• [ASSIGNMENT]:
Looking through the data below, work out how many lines have the word "MACE". Reply with that number only.

(Data excerpts)

First-principles data

Q: What does PET-OMAD-S (machine-learned potential) give for HfZrN2 (C2/m)?
A: The formation energy from the elements is -1.96 eV atom⁻¹.

Q: What does PBEsol give for monoclinic ScAl₃O₆ (Cm, No. 8)?
A: The formation energy from the elements is -3.11 eV atom⁻¹.

Task: estimate the MACE-MPA-0 (machine-learned potential) result for orthorhombic MgSnCdZnO₄ (Pmmm, No. 47).
Answer: formation energy from the elements -1.41 eV atom⁻¹

Q: What does MACE-MPA-0 (machine-learned potential) give for tetragonal CuSnO₂ (P4mm, No. 99) (remark: doubtful: it includes the strain energy of another functional's geometry)?
A: The formation energy from the elements is -0.95 eV atom⁻¹.

Task: estimate the PBEsol result for monoclinic ordered Cd₀.₈Zn₀.₂Se₀.₈S₀.₂ (Cm, No. 8).
Answer: formation energy from the elements -0.59 eV atom⁻¹

Task: estimate the MACE-MPA-0 (machine-learned potential) result for triclinic ordered Hf₀.₂₅Ti₀.₂₅Zr₀.₅O₂ (P1̄, No. 2).
Answer: formation energy from the elements -3.44 eV atom⁻¹

Task: estimate the PBEsol result for ilmenite potassium metaantimonate (remark: doubtful: it includes the strain energy of another functional's geometry).
Answer: formation energy from the elements -1.58 eV atom⁻¹

Q: What does PBEsol give for monoclinic RuNiGeSi (P2₁, No. 4)?
A: The formation energy from the elements is -0.48 eV atom⁻¹.

Task: estimate the PET-OMat-S (machine-learned potential) result for monoclinic Ga₃AsP₂ (Cc, No. 9).
Answer: formation energy from the elements -0.39 eV atom⁻¹

Task: estimate the PBEsol result for cubic Ru₂CoSn (Fm3̄m, No. 225).
Answer: formation energy from the elements 0.16 eV atom⁻¹

Q: What does PET-OMAD-S (machine-learned potential) give for orthorhombic Ti₃Mo₃Ga₄ (Amm2, No. 38)?
A: The formation energy from the elements is -0.32 eV atom⁻¹.

Q: What does SevenNet-0 (machine-learned potential) give for a sheet of Hf2Zr2S4TeSe3?
A: The formation energy from the elements is -1.38 eV atom⁻¹.

Task: estimate the PBE result for monoclinic ordered W₀.₅Mo₀.₅Si₂ (C2/m, No. 12).
Answer: formation energy from the elements -0.42 eV atom⁻¹

Q: What does PBEsol give for a freestanding sheet of Al₅GaTe₃Se₃?
A: The formation energy from the elements is -0.46 eV atom⁻¹.

Q: What does PBEsol give for orthorhombic GeZrO₄ (Cmmm, No. 65)?
A: The formation energy from the elements is -2.54 eV atom⁻¹.

Q: What does r2SCAN give for rock-salt scandium(III) nitride (remark: doubtful: it includes the strain energy of another functional's geometry)?
A: The formation energy from the elements is -2.21 eV atom⁻¹.
As measured, it has a formation enthalpy of -67.5 kcal/mol.

Q: What does PBEsol give for rhombohedral Ga₃BP₄ (R3m, No. 160) (remark: doubtful: it includes the strain energy of another functional's geometry)?
A: The formation energy from the elements is -0.23 eV atom⁻¹.

Task: estimate the PET-MAD-S 1.6+D3(BJ) (machine-learned potential) result for rock-salt AgCl (Fm-3m).
Answer: formation energy from the elements -0.66 eV atom⁻¹
Measurements on AgCl (Fm-3m) find a formation enthalpy of -127.07 kJ/mol (cerargyrite, 298 K).

Task: estimate the optB88-vdW result for trigonal Ga₂AlAs₂Sb (P3m1, No. 156) (remark: doubtful: it includes the strain energy of another functional's geometry).
Answer: formation energy from the elements -0.34 eV atom⁻¹

Q: What does SevenNet-l3i5 (machine-learned potential) give for trigonal ordered ZnS₀.₅Se₀.₅ (P3m1, No. 156)?
A: The formation energy from the elements is -0.75 eV atom⁻¹.

Task: estimate the PBEsol result for rhombohedral CuAgTi₃TeP₆O₂₄ (R3, No. 146).
Answer: formation energy from the elements -2.21 eV atom⁻¹

Q: What does PET-OMat-S (machine-learned potential) give for a freestanding sheet of 1T-niobium(IV) sulfide (1-layer) (remark: doubtful: it includes the strain energy of another functional's geometry)?
A: The formation energy from the elements is -0.98 eV atom⁻¹.

Q: What does PBE+D3(BJ) give for a freestanding sheet of Janus PtSSe (P3m1, No. 156) (1-layer)?
A: The formation energy from the elements is -0.25 eV atom⁻¹.

Q: What does PET-MAD-S 1.6 (machine-learned potential) give for tetragonal Nb₅Te₄ (I4/m, No. 87)?
A: The formation energy from the elements is -0.45 eV atom⁻¹.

• [SOLUTION FOR THIS TASK]:
3